> WHAT THE EXERCISE ASKS
From the entries below, output the line with "Computed values" and each following line up to and including the line with "A neutral Al", exactly as written.
Content starts
ordered Hg₀.₅Zn₀.₅Te (space group P3m1), ε_biax = +0.75% in the (0001) plane by DFT-PBE => lattice constant a 4.559 Å, lattice constant c 7.439 Å, density 6.464 g/cm³, mean distance to the nearest neighbour 2.743 Å, shortest distance from Te to its first shell of neighbours 2.685 Å, longest distance from Te to its first shell of neighbours 2.859 Å
ZnHgSSe (space group R3m), +1% uniaxial strain along [11-20] by DFT-PBEsol => lattice constant a 4.068 Å, lattice constant c 19.91 Å, density 6.535 g/cm³, mean distance to the nearest neighbour 2.405 Å, shortest distance from Zn to its first shell of neighbours 2.308 Å, longest distance from Zn to its first shell of neighbours 2.479 Å
TaVN₂ (space group P3m1), -3% [0001] uniaxial strain by DFT-r2SCAN => lattice constant a 3.557 Å, lattice constant c 12.26 Å, density 9.638 g/cm³, mean distance to the nearest neighbour 1.995 Å, shortest distance from V to its first shell of neighbours 1.912 Å, longest distance from V to its first shell of neighbours 2.070 Å
Li₄CuAsF₃ (space group P6/mmm), +0.75% [0001] uniaxial strain by DFT-PBEsol => lattice constant a 5.155 Å, lattice constant c 4.954 Å, density 3.251 g/cm³, mean distance to the nearest neighbour 1.990 Å, shortest distance from Li to its first shell of neighbours 1.851 Å, longest distance from Li to its first shell of neighbours 1.851 Å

## YWN3 [C2/c], (001) surface, 5.8 Å film
TM results
ionization energy: 5.25 eV

## MgSn<sub>4</sub>ZnO<sub>6</sub>, neutral magnesium antisite on the tin site (Mg<sub>Sn</sub>) (site 3 of 4) in a sheet, 36-atom supercell
DFT (LDA) results
remark: doubtful
ionization energy: 4.97 eV

## HfTi2SiO8 [Cmm2], (100) surface, 9.6 Å film
DFT (LDA) results
ionization energy: 7.59 eV

## CdSnAsSb(010) surface [Cc], thickness t = 17.9 Å
r2SCAN+D3(BJ)-ATM results
ionization energy: 4.94 eV

## SnGe4Te5 [Cm], (010) surface, 6.3 Å film
DFT-PBEsol results
ionization energy: 4.68 eV

## BiSO(100) surface [I4/mmm], thickness t = 7.8 Å
DFT-HSE06 results
ionization energy: 5.01 eV

## PbAt<sub>2</sub> [R-3m], atomically thin sheet, 2L
DFT (LDA) results
ionization energy: 6.01 eV

## BaSiF6 [Fm-3m], (001) surface, 12.8 Å film
HISS+SOC results
ionization energy: 10.76 eV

Computed values

Within PBE+D3, O substituting for N (site 2 of 4) in GeSi2N4 [P21/m] (1 in 16) is found to have a net spin magnetisation per cell of 0.999 μB and a largest atomic spin magnetic moment of 0.320 μB.
A neutral Al vacancy (site 2 of 2) in Sc3InAl2N6 [C2] (36-atom cell) was studied in r²SCAN (remark: doubtful: the moment doesn't fit the electron count, so bands are partly filled on this k-mesh), where its net spin magnetisation per cell equals 2.714 μB and its largest atomic spin magnetic moment equals 0.289 μB.
B substituting for Zn in MgCdZnTe3 [P3m1] (1 in 4) was studied in r²SCAN (remark: doubtful: the moment doesn't fit the electron count, so bands are partly filled on this k-mesh), where its net spin magnetisation per cell equals 0.556 μB and its largest atomic spin magnetic moment equals 0.163 μB.
Zinc at the gallium position in monoclinic GaAl3O6 [Cm] (substituted fraction x = 1/4) was studied in r²SCAN, where its net spin magnetisation per cell equals 1 μB and its largest atomic spin magnetic moment equals 0.113 μB.
Nitrogen at the oxygen position (site 6 of 6) in monoclinic NbTaO5 [P2/m] (N doping level: 10%) was studied in GGA-PBE (remark: doubtful: the moment doesn't fit the electron count, so bands are partly filled on this k-mesh), where its net spin magnetisation per cell equals 0.714 μB and its largest atomic spin magnetic moment equals 0.357 μB.
Within GGA-PBE, antimony at the silicon position in monoclinic GaNaSi2O6 [C2/c] (Sb doping level: 12.5%) is found to have a net spin magnetisation per cell of 1 μB and a largest atomic spin magnetic moment of 0.222 μB.
Tin at the aluminum position in rhombohedral LiAlS2 (lithium aluminum disulfide) [R3m] (substituted fraction x = 1/7) was studied in rSCAN, where its net spin magnetisation per cell equals 1 μB and its largest atomic spin magnetic moment equals 0.185 μB.
Within SCAN, copper at the zinc position in orthorhombic ZnMgGeO4 [Imma] (substituted fraction x = 1/4) is found to have a net spin magnetisation per cell of 1 μB and a largest atomic spin magnetic moment of 0.706 μB.
Within LAK, cadmium at the aluminum position in rhombohedral AlGa2InO6 [R3] (substituted fraction x = 1/4) is found to have a net spin magnetisation per cell of 1 μB and a largest atomic spin magnetic moment of 0.131 μB.
Thallium at the silicon position in trigonal SiGe11 [P3m1] (substituted fraction x = 1/4) was studied in revPBE (remark: doubtful: the moment doesn't fit the electron count, so bands are partly filled on this k-mesh), where its net spin magnetisation per cell equals 0.593 μB and its largest atomic spin magnetic moment equals 0.092 μB.
Tellurium on a lattice site in a sheet of As (arsenic) (biaxially strained in plane by +2%, doped at 1 in 32) was studied in GGA-PBEsol (remark: doubtful), where its net spin magnetisation per cell equals 0.493 μB and its largest atomic spin magnetic moment equals 0.079 μB.
Silicon at the scandium position in hexagonal Al2ScN3 [P6_3mc] (substituted fraction x = 1/6) was studied in r²SCAN (remark: doubtful: the moment doesn't fit the electron count, so bands are partly filled on this k-mesh), where its net spin magnetisation per cell equals 0.840 μB and its largest atomic spin magnetic moment equals 0.137 μB.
Formula & Space group & Case & Method & Remark & Result \\
\hline
RbPbIrH6 & P3m1 & - & LDA & - & E_f -0.27 eV per atom \\
BCl & P42/nmc & at 2 GPa & r2SCAN+D3(BJ) & - & lowest zone-center optical phonon frequency (negative if imaginary) 26.10 1/cm \\
CsKGa2Pb2 & P4mm & - & PBEsol & - & E_f -0.15 eV per atom \\
BaMgB2O5 & C2 & - & HSE06 & without LO-TO splitting & highest phonon wavenumber at q = 0 (without LO–TO splitting) 1396 1/cm \\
Content ends
> WRITTEN SOLUTION
Computed values

Within PBE+D3, O substituting for N (site 2 of 4) in GeSi2N4 [P21/m] (1 in 16) is found to have a net spin magnetisation per cell of 0.999 μB and a largest atomic spin magnetic moment of 0.320 μB.
A neutral Al vacancy (site 2 of 2) in Sc3InAl2N6 [C2] (36-atom cell) was studied in r²SCAN (remark: doubtful: the moment doesn't fit the electron count, so bands are partly filled on this k-mesh), where its net spin magnetisation per cell equals 2.714 μB and its largest atomic spin magnetic moment equals 0.289 μB.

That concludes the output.